▸ DESCRIPTION OF THE TASK: A complete and exact copy of the data below is the task.

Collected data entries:
────
# Approximate values from a learned model for possibly hypothetical materials (not simulated directly)

[ML-DFT (r2SCAN)] Pd29Se4 (space group P4mm): imaginary relative permittivity (2nk) at 633 nm = 19.9
[ML-DFT (r2SCAN)] Ni5InAl2 (space group I4/mmm): imaginary relative permittivity (2nk) at 633 nm = 13.4
[ML-DFT (r2SCAN)] Mg2SnRh4Ge (space group P4/mmm): imaginary relative permittivity (2nk) at 633 nm = 17.1
[ML-DFT (r2SCAN)] Na10Ca2Tc3Bi2Pb3 (space group C2/m): imaginary relative permittivity (2nk) at 633 nm = 13.9
[ML-DFT (r2SCAN)] Sr2Lu3In2Co6Ag3 (space group Cmcm): imaginary relative permittivity (2nk) at 633 nm = 18.2
[ML-DFT (r2SCAN)] CeTiTaN3 (space group P21/m): imaginary relative permittivity (2nk) at 633 nm = 13.2
[ML-DFT (r2SCAN)] YInIr3 (space group Imma): imaginary relative permittivity (2nk) at 633 nm = 26.8
[ML-DFT (r2SCAN)] FeRh6Al (space group P4/mmm): imaginary relative permittivity (2nk) at 633 nm = 35.7
[ML-DFT (r2SCAN)] ScMn9NbSnC7 (space group P21/m): imaginary relative permittivity (2nk) at 633 nm = 22.5
[ML-DFT (r2SCAN)] YCoSiC (space group P4/nmm): imaginary relative permittivity (2nk) at 633 nm = 14.1
[ML-DFT (r2SCAN)] Hf5InAgOs3 (space group P-43m): imaginary relative permittivity (2nk) at 633 nm = 19.0
[ML-DFT (r2SCAN)] CaYPt2Al4 (space group Amm2): imaginary relative permittivity (2nk) at 633 nm = 17.3
[ML-r2SCAN+rVV10] Y2Pt2Bi (space group P4/mbm): imaginary relative permittivity (2nk) at 633 nm = 19.7
[ML-DFT (r2SCAN)] Al2TiTaN (space group P4/mmm): imaginary relative permittivity (2nk) at 633 nm = 21.4
[ML-DFT (r2SCAN)] MnZrRu2 (space group Fm-3m): imaginary relative permittivity (2nk) at 633 nm = 22.9
[ML-DFT (r2SCAN)] La2MgHfP4 (space group P2/m): imaginary relative permittivity (2nk) at 633 nm = 12.0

Within ML-r²SCAN, Pr5Ni6In11 [Amm2, no. 38] is found to have a compression modulus of 82 GPa.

Values estimated by a neural network for materials that may not exist (not calculations):

When the (110) surface of Nb3FeRu2 [Cmmm] is calculated with ML-RPBE, the N adsorption energy (RPBE) is -1.79 eV.
We ran ML-r2SCAN+rVV10 on Nd10CuAgTe8 [P6/mmm] and found that its bulk modulus B is 63 GPa.
When Sn on P's site in MgSnP2 [I-42d] is calculated with an ML model of the study of a defect (r2SCAN, against HSE06's band edges) (remark: further charges may be stable), the defect formation energy for a midgap Fermi level, minimized over the allowed atomic chemical potentials is 1.89 eV.
When the WO3(001) (P4/nmm)/CaO(100) (Fm-3m) heterojunction is calculated with ML-r2SCAN+rVV10 with HSE06 band edges, the valence-band offset (film minus the substrate) is -1.57 eV.
We ran ML-r2SCAN on the (120) surface of ScVB4 [Pbam] and found that its E_surf is 2.80 J/m^2.
We ran ML-r2SCAN+rVV10 with HSE06 band edges on the MnTe(11-20) (P6_3/mmc)/CaTe(100) (Fm-3m) heterojunction and found that its valence-band offset (film minus the substrate) is 0.48 eV.
We ran ML-r2SCAN on YPd2Au2Zn [Cmmm] and found that its modulus of rigidity is 43.6 GPa.
When the (100) surface of Y2GeO5 [Cmcm] (from the bulk band edges) is calculated with ML-r2SCAN, the ionization potential (IP) is 5.85 eV.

According to ML-HSE06 hybrid DFT, Ag2SiS3 in Cc, #9 has an optical dielectric constant of 5.70. At the ML-r2SCAN+rVV10 with HSE06 band edges level, a TaN(100) contact to monolayer Bi2Te3 (remark: this method failed a lab check) shows an electron Schottky barrier of -0.89 eV. At the ML-r2SCAN meta-GGA level, the (001) surface plane of Cu2MgGeTe4 in I-42m, #121 shows an IP of 4.93 eV. At the ML-HSE06 + SOC level, the junction between InAs1−xPx (x = 0.9375) and In0.875Al0.125As0.125P0.875 grown on In0.49Ga0.51As(001) (remark: this method failed a lab check) shows a conduction band offset ΔE_c (positive if lower in InAs0.0625P0.9375) of 0.14 eV. At the ML-r2SCAN+rVV10 with HSE06 band edges level, Pb(111)/fluorite-type ThO2(110) shows an electron Schottky barrier of 3.09 eV. At the ML-r2SCANh level, Zn7CoSe8 in F-43m (remark: without LO-TO splitting) shows a maximum zone-center phonon frequency (no LO-TO splitting) of 237 cm⁻¹. According to ML-r2SCAN+rVV10, Pd(111)/zinc blende-type BAs(110) (remark: this method failed a lab check) has a work of interfacial separation per unit area of 2.75 J/m^2. At the ML-r2SCAN meta-GGA level, the crystalline ReN/a-ZrO2 interface, with 2 O/nm² at the interface (remark: a learned potential made the glass) shows a work of separation W_sep without relaxation of 2.95 J/m^2. According to ML-r2SCAN with HSE06's shift, amorphous Te49Sb35P16 (remark: a learned potential made the glass; this method failed a lab check) has a predicted Tauc gap of 0.60 eV. At the ML-r2SCAN meta-GGA level, BaAu5Ge2 in Pmm2, #25 shows a plasma frequency of 4.10 eV. According to ML-r2SCAN+rVV10 with HSE06 band edges, I on Te's site in Zn3BeTe4 in P-43m (in the growth that favours it most) (remark: further charges may be stable) has a formation energy for E_F in the middle of the band gap of 1.19 eV. According to ML-r2SCAN and r2SCAN+rVV10, AgC6N2H4SCl in Ima2, #46 has an optical dielectric constant of 3.75. According to ML-r2SCAN+rVV10, double-layer CoIn2Se4 (remark: this method failed a lab check) has a separation work of 0.294 J/m^2. According to ML-r2SCAN meta-GGA, Y2AsPO8 in Cm, #8 has an optical dielectric constant of 3.20. At the ML model of a dielectric-dependent hybrid + SOC level, the junction between KTaO3 and Sr0.5Pb0.5Hf0.75Ge0.25O3 grown on Sr0.5Pb0.5HfO3(001) (remark: this method failed a lab check) shows a valence band offset ΔE_v (positive if lower in Sr0.5Pb0.5Hf0.75Ge0.25O3) of -0.66 eV. At the ML-r2SCAN meta-GGA level, Sr2Ti2Al3Cu4 in Pmmm, #47 shows an electrical resistivity at 300 K of 59 μΩ cm. According to ML-r2SCAN+rVV10, a neutral vacant Y site in Ba2YGaTe5 in Cmc21, #36 (Y-rich) has an E_f of 6.64 eV. At the ML-RPBE level, the (001) surface of Ta7WGe16 in F222 shows an E_ad of N using RPBE of -0.65 eV. According to ML-r2SCAN meta-GGA, NaS4N3 in P-1, #2 has a bulk modulus B of 11.9 GPa. According to ML-r2SCAN meta-GGA, the (001) surface of K5PtI4 in P-1 has an IP of 3.39 eV. At the ML-r2SCAN+U level, SrV8O18 in P2/c, #13 shows a bulk modulus B of 80 GPa. According to ML-r2SCAN meta-GGA, YS5 in P3, #143 has a predicted band gap E_g of 1.41 eV. According to ML-r2SCAN meta-GGA, AgCeF5 in I41/a has a hole effective mass of 11.4 m_e. According to ML-RPBE, the (101) surface plane of Pt4ZnSi3 in Pmn21, #31 has an E_ad of C using RPBE of 3.29 eV.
────
▸ REPLY:
# Approximate values from a learned model for possibly hypothetical materials (not simulated directly)

[ML-DFT (r2SCAN)] Pd29Se4 (space group P4mm): imaginary relative permittivity (2nk) at 633 nm = 19.9
[ML-DFT (r2SCAN)] Ni5InAl2 (space group I4/mmm): imaginary relative permittivity (2nk) at 633 nm = 13.4
[ML-DFT (r2SCAN)] Mg2SnRh4Ge (space group P4/mmm): imaginary relative permittivity (2nk) at 633 nm = 17.1
[ML-DFT (r2SCAN)] Na10Ca2Tc3Bi2Pb3 (space group C2/m): imaginary relative permittivity (2nk) at 633 nm = 13.9
[ML-DFT (r2SCAN)] Sr2Lu3In2Co6Ag3 (space group Cmcm): imaginary relative permittivity (2nk) at 633 nm = 18.2
[ML-DFT (r2SCAN)] CeTiTaN3 (space group P21/m): imaginary relative permittivity (2nk) at 633 nm = 13.2
[ML-DFT (r2SCAN)] YInIr3 (space group Imma): imaginary relative permittivity (2nk) at 633 nm = 26.8
[ML-DFT (r2SCAN)] FeRh6Al (space group P4/mmm): imaginary relative permittivity (2nk) at 633 nm = 35.7
[ML-DFT (r2SCAN)] ScMn9NbSnC7 (space group P21/m): imaginary relative permittivity (2nk) at 633 nm = 22.5
[ML-DFT (r2SCAN)] YCoSiC (space group P4/nmm): imaginary relative permittivity (2nk) at 633 nm = 14.1
[ML-DFT (r2SCAN)] Hf5InAgOs3 (space group P-43m): imaginary relative permittivity (2nk) at 633 nm = 19.0
[ML-DFT (r2SCAN)] CaYPt2Al4 (space group Amm2): imaginary relative permittivity (2nk) at 633 nm = 17.3
[ML-r2SCAN+rVV10] Y2Pt2Bi (space group P4/mbm): imaginary relative permittivity (2nk) at 633 nm = 19.7
[ML-DFT (r2SCAN)] Al2TiTaN (space group P4/mmm): imaginary relative permittivity (2nk) at 633 nm = 21.4
[ML-DFT (r2SCAN)] MnZrRu2 (space group Fm-3m): imaginary relative permittivity (2nk) at 633 nm = 22.9
[ML-DFT (r2SCAN)] La2MgHfP4 (space group P2/m): imaginary relative permittivity (2nk) at 633 nm = 12.0

Within ML-r²SCAN, Pr5Ni6In11 [Amm2, no. 38] is found to have a compression modulus of 82 GPa.

Values estimated by a neural network for materials that may not exist (not calculations):

When the (110) surface of Nb3FeRu2 [Cmmm] is calculated with ML-RPBE, the N adsorption energy (RPBE) is -1.79 eV.
We ran ML-r2SCAN+rVV10 on Nd10CuAgTe8 [P6/mmm] and found that its bulk modulus B is 63 GPa.
When Sn on P's site in MgSnP2 [I-42d] is calculated with an ML model of the study of a defect (r2SCAN, against HSE06's band edges) (remark: further charges may be stable), the defect formation energy for a midgap Fermi level, minimized over the allowed atomic chemical potentials is 1.89 eV.
When the WO3(001) (P4/nmm)/CaO(100) (Fm-3m) heterojunction is calculated with ML-r2SCAN+rVV10 with HSE06 band edges, the valence-band offset (film minus the substrate) is -1.57 eV.
We ran ML-r2SCAN on the (120) surface of ScVB4 [Pbam] and found that its E_surf is 2.80 J/m^2.
We ran ML-r2SCAN+rVV10 with HSE06 band edges on the MnTe(11-20) (P6_3/mmc)/CaTe(100) (Fm-3m) heterojunction and found that its valence-band offset (film minus the substrate) is 0.48 eV.
We ran ML-r2SCAN on YPd2Au2Zn [Cmmm] and found that its modulus of rigidity is 43.6 GPa.
When the (100) surface of Y2GeO5 [Cmcm] (from the bulk band edges) is calculated with ML-r2SCAN, the ionization potential (IP) is 5.85 eV.

According to ML-HSE06 hybrid DFT, Ag2SiS3 in Cc, #9 has an optical dielectric constant of 5.70. At the ML-r2SCAN+rVV10 with HSE06 band edges level, a TaN(100) contact to monolayer Bi2Te3 (remark: this method failed a lab check) shows an electron Schottky barrier of -0.89 eV. At the ML-r2SCAN meta-GGA level, the (001) surface plane of Cu2MgGeTe4 in I-42m, #121 shows an IP of 4.93 eV. At the ML-HSE06 + SOC level, the junction between InAs1−xPx (x = 0.9375) and In0.875Al0.125As0.125P0.875 grown on In0.49Ga0.51As(001) (remark: this method failed a lab check) shows a conduction band offset ΔE_c (positive if lower in InAs0.0625P0.9375) of 0.14 eV. At the ML-r2SCAN+rVV10 with HSE06 band edges level, Pb(111)/fluorite-type ThO2(110) shows an electron Schottky barrier of 3.09 eV. At the ML-r2SCANh level, Zn7CoSe8 in F-43m (remark: without LO-TO splitting) shows a maximum zone-center phonon frequency (no LO-TO splitting) of 237 cm⁻¹. According to ML-r2SCAN+rVV10, Pd(111)/zinc blende-type BAs(110) (remark: this method failed a lab check) has a work of interfacial separation per unit area of 2.75 J/m^2. At the ML-r2SCAN meta-GGA level, the crystalline ReN/a-ZrO2 interface, with 2 O/nm² at the interface (remark: a learned potential made the glass) shows a work of separation W_sep without relaxation of 2.95 J/m^2. According to ML-r2SCAN with HSE06's shift, amorphous Te49Sb35P16 (remark: a learned potential made the glass; this method failed a lab check) has a predicted Tauc gap of 0.60 eV. At the ML-r2SCAN meta-GGA level, BaAu5Ge2 in Pmm2, #25 shows a plasma frequency of 4.10 eV. According to ML-r2SCAN+rVV10 with HSE06 band edges, I on Te's site in Zn3BeTe4 in P-43m (in the growth that favours it most) (remark: further charges may be stable) has a formation energy for E_F in the middle of the band gap of 1.19 eV. According to ML-r2SCAN and r2SCAN+rVV10, AgC6N2H4SCl in Ima2, #46 has an optical dielectric constant of 3.75. According to ML-r2SCAN+rVV10, double-layer CoIn2Se4 (remark: this method failed a lab check) has a separation work of 0.294 J/m^2. According to ML-r2SCAN meta-GGA, Y2AsPO8 in Cm, #8 has an optical dielectric constant of 3.20. At the ML model of a dielectric-dependent hybrid + SOC level, the junction between KTaO3 and Sr0.5Pb0.5Hf0.75Ge0.25O3 grown on Sr0.5Pb0.5HfO3(001) (remark: this method failed a lab check) shows a valence band offset ΔE_v (positive if lower in Sr0.5Pb0.5Hf0.75Ge0.25O3) of -0.66 eV. At the ML-r2SCAN meta-GGA level, Sr2Ti2Al3Cu4 in Pmmm, #47 shows an electrical resistivity at 300 K of 59 μΩ cm. According to ML-r2SCAN+rVV10, a neutral vacant Y site in Ba2YGaTe5 in Cmc21, #36 (Y-rich) has an E_f of 6.64 eV. At the ML-RPBE level, the (001) surface of Ta7WGe16 in F222 shows an E_ad of N using RPBE of -0.65 eV. According to ML-r2SCAN meta-GGA, NaS4N3 in P-1, #2 has a bulk modulus B of 11.9 GPa. According to ML-r2SCAN meta-GGA, the (001) surface of K5PtI4 in P-1 has an IP of 3.39 eV. At the ML-r2SCAN+U level, SrV8O18 in P2/c, #13 shows a bulk modulus B of 80 GPa. According to ML-r2SCAN meta-GGA, YS5 in P3, #143 has a predicted band gap E_g of 1.41 eV. According to ML-r2SCAN meta-GGA, AgCeF5 in I41/a has a hole effective mass of 11.4 m_e. According to ML-RPBE, the (101) surface plane of Pt4ZnSi3 in Pmn21, #31 has an E_ad of C using RPBE of 3.29 eV.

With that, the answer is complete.